Activity:
From the first line of the material through the line containing "YbNiSi (Pnma), relaxed", restate everything word for word and nothing more.

Source information:
Relaxed crystal structures

LuNiSi (P-62m), relaxed in r2SCAN:
{"group": "P-62m", "cell": {"a": 6.652, "c": 3.674}, "sites": [["Lu", "3f", 0.4136, 0, 0], ["Ni", "1a", 0, 0, 0], ["Ni", "2d", "1/3", "2/3", 0.5], ["Si", "3g", 0.758, 0, 0.5]]}

YbNiSi (Pnma), relaxed in r2SCAN:
{"group": "Pnma", "cell": {"a": 6.826, "b": 4.158, "c": 6.905}, "sites": [["Yb", "4c", -0.0101, 0.25, 0.6923], ["Ni", "4c", 0.1787, 0.25, 0.0854], ["Si", "4c", 0.3147, 0.25, 0.4103]]}

TaNiAl (Pnma), relaxed in r2SCAN:
{"group": "Pnma", "cell": {"a": 6.352, "b": 3.719, "c": 7.189}, "sites": [["Ta", "4c", 0.018, 0.25, 0.6755], ["Ni", "4c", 0.1454, 0.25, 0.0648], ["Al", "4c", 0.2792, 0.25, 0.3808]]}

Result of the exercise:
Relaxed crystal structures

LuNiSi (P-62m), relaxed in r2SCAN:
{"group": "P-62m", "cell": {"a": 6.652, "c": 3.674}, "sites": [["Lu", "3f", 0.4136, 0, 0], ["Ni", "1a", 0, 0, 0], ["Ni", "2d", "1/3", "2/3", 0.5], ["Si", "3g", 0.758, 0, 0.5]]}

YbNiSi (Pnma), relaxed in r2SCAN:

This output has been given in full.